From the records below, please return each line that holds the word "perfect".

[Input material — start]

Calculated properties

Compound  Symmetry  System  Method  Remark  Result  measured
hydroxylated β-Ga2O3(010) (5.8 terminal OH/nm², 5.8 bridging OH/nm²)  -  Cl atom (in Cl3Hf; bonded to Hf; accepting an H bond from O) of the adsorbed product of the step O-H* + HfCl4 → O-HfCl3* + HCl, surface coverage 0.73 nm⁻²  r2SCAN+rVV10  the product may have lower forms  bond length Cl-Hf 2.44 Å; hydrogen-bond length from H to its acceptor (accepted from O) 2.38 Å; height above the adsorbate-free surface's top heavy atom 0.4 Å  -
AlH(CH3)2* dissociation to AlH(CH3)* and CH3* on Al–Sc-terminated Al3Sc(111) with an adlayer of 16.4 Al atoms nm⁻²  -  supercell area of 1.16 nm²  harmonic transition-state theory on optB88-vdW//rev-vdW-DF2  the same calculation in rev-vdW-DF2 missed its lab check on clean surfaces' barriers; the surface itself rearranges; the layer rearranges into a lower form than its reference; an adsorbed state may be short-lived; counts from the reactant's rearranged layer  log10 of the forward rate constant in s⁻¹ (200 °C) 6.3; log10 of the forward rate constant in s⁻¹ (300 °C) 7.3; log10 of the forward rate constant in s⁻¹ (400 °C) 8.0  -
amorphous SiO2 film surface with an areal OH density of 4.1/nm²  -  reaction OH* + OctSH → C8H17S* + H2O (OctSH = 1-octanethiol), surface cell area 2.90 nm²  HSE06-D3(BJ)//r2SCAN+rVV10  not checked against measurements; one patch of a glass that a learned potential made; the slab has a lower form  reaction energy (from the separated reactants to the adsorbed products) -0.83 eV; reaction energy (from the separated reactants to the separated products) -0.28 eV; desorption energy of the gaseous product 0.55 eV  -
an O vacancy holding one H in amorphous In-Zn oxide (In:Zn = 2:1)  -  charge -1, with H bonded to In at 1.78 Å, In at 2.00 Å, and 2.55 Å from the nearest O  r2SCAN  a learned potential made the glass; this method's wavenumbers just missed their lab check  highest harmonic wavenumber of H 1690 cm-1; Bader charge of H -0.46 e  -
(11-20)-oriented NbSi2 surface  P6_422  outer planes as cut: Si2/Nb2Si2/NbSi2/Si2 at depths of 0.0/0.1/1.3/2.4 Å  r2SCAN+rVV10//rev-vdW-DF2  not checked against measurements  work function 4.2 eV  NbSi2 (P6222): work function 4.34 eV
adsorbate-free Cu(111) surface  -  ordered monolayer of the phosphonic acid C11H26NO3P (R-PO(OH)2 → RPO3H* + ½ H2, R = 11-aminoundecyl), molecules packed at 4.55 per nm², 1 to a cell  r2SCAN+rVV10 on rev-vdW-DF2 geometries  this kind of calculation missed its lab check; such changes were mostly too negative  change in work function on coating -0.54 eV  -
hydrogen interstitial (H_i) in amorphous In2O3  -  sample average  r2SCAN  a learned potential made the glass; the activation energy is too high, to judge by measurements  long-range migration barrier from the deepest site (charge +1) 1.37 eV  -
ordered Hf0.5Zr0.5O2  Pc  nearest-neighbor C(O)–Si(Hf) pair, polar orthorhombic phase, Hf and Zr in alternate (001) planes, charge -2, on the O site with 2 Hf at 2.13 to 2.25 Å and 2 Zr at 2.13 to 2.26 Å, atom: Zr with 6 O at 2.11 to 2.40 Å and 1 C at 2.17 Å, 2.2 Å from the defect  PBEsol ΔSCF on r2SCAN geometries  such values missed their lab check, which had only other elements  core-level Zr 3d binding-energy shift (relative to the perfect crystal) -1.24 eV  -
aqueous cleavage of the Si-O bond of Si(CH3)(OH)2-OSiH3 (a cluster model of a low-k organosilicate) by water (helped by NH4⁺)  -  extra explicit waters: 3, etchant: 1 M, mechanism: associative  PBE0-D3(BJ)/SMD//B3LYP-D4  this method missed its lab check  Gibbs energy barrier at 25 °C (largest rise from the reactants or any minimum reached first) 104.0 kJ/mol; log10 of the Eyring rate per bond in s⁻¹ (25 °C, 1 mol/L of etchant) -5.4  -
dissociative electron attachment to gas-phase Ge(OH)3 forming OH⁻ and Ge(OH)2  -  -  CCSD(T)//ωB97X-D3(BJ)  not checked against measurements  thermochemical threshold energy at 0 K 0.30 eV  -
gas-phase dissociative ionization e⁻ + SiHMe2 → SiHMe + CH3⁺ + 2 e⁻  -  -  PBE0-D3(BJ)//ωB97X-D3(BJ)  not checked against measurements  thermochemical threshold energy at 0 K 12.88 eV  -
NbAs  I4_1md  freestanding 1.18-nm-thick (001)-oriented thin film, 8-atomic-layer asymmetric slab, ordered H adsorption on the Nb-terminated top side at 8.3 × 10¹⁴ atoms/cm², 300 K, conduction along the high-conductance in-plane <100> axis  PBEsol + non-self-consistent spin-orbit coupling on rescaled r2SCAN geometries  not checked against measurements; functionals differ widely on its moments  ballistic conductance per width 7.48 G₀/nm; ballistic conductance per cross-sectional area 0.496 ×10¹⁵ S/m²; ratio to the bulk's ballistic conductance per area 10.7; ratio to the bulk's conductivity (at the same constant relaxation time) 7.77  -
GaN  -  As(Ga) center, charge 0, atom: N with 4 Ga at 1.87 to 2.21 Å, 2.7 Å from the defect  PBEsol ΔSCF on r2SCAN geometries  such values missed their lab check  core-level N 1s binding-energy shift (relative to the perfect crystal) -1.34 eV  -
V_O defect in the interface region of a-SiO2 on a-InGaZnO4  -  5.6 Å from interface 2 in a-SiO2, coordinated by 2 Si  TASK  one site in one model; shallow levels aren't counted  stable charge with the Fermi level at the VBM of amorphous InGaZnO4 2 e; stable charge with the Fermi level at the CBM of amorphous InGaZnO4 0.00 e  -
Nb-doped ZnO (P63mc, 6.25% of Zn sites substituted, 2.6×10²¹ cm⁻³)  -  periodically repeated neutral dopants, lattice constants fixed at the undoped r2SCAN values, no SOC  LAK on r2SCAN geometries  not checked against measurements  band velocity relative to the undoped band's (corrected for the array's band folding, at the Fermi surface) 0.97; spectral weight kept by the unfolded band (at the Fermi surface) 92 %; share of the band on Nb (at the Fermi surface) 3.8 %; share of the band on the replaced atom before doping (at the Fermi surface) 2.7 %  -
first intermediate in the aqueous cleavage of the Si-Ge bond of Si(GeH3)2F-GeH3 (a cluster model of SiGe) by F⁻  -  3 further explicit waters, etchant at 1 mol/L, associative path; at this point: adduct  ωB97M-V/SMD//B3LYP-D4  -  Si-Ge Wiberg bond order (bond to the leaving group) 0.95; intrinsic atomic orbital charge on the central Si 0.74 e; intrinsic atomic orbital charge on the leaving Ge 0.20 e  -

[Input material — finish]

▸ **Task solution**
ordered Hf0.5Zr0.5O2  Pc  nearest-neighbor C(O)–Si(Hf) pair, polar orthorhombic phase, Hf and Zr in alternate (001) planes, charge -2, on the O site with 2 Hf at 2.13 to 2.25 Å and 2 Zr at 2.13 to 2.26 Å, atom: Zr with 6 O at 2.11 to 2.40 Å and 1 C at 2.17 Å, 2.2 Å from the defect  PBEsol ΔSCF on r2SCAN geometries  such values missed their lab check, which had only other elements  core-level Zr 3d binding-energy shift (relative to the perfect crystal) -1.24 eV  -
GaN  -  As(Ga) center, charge 0, atom: N with 4 Ga at 1.87 to 2.21 Å, 2.7 Å from the defect  PBEsol ΔSCF on r2SCAN geometries  such values missed their lab check  core-level N 1s binding-energy shift (relative to the perfect crystal) -1.34 eV  -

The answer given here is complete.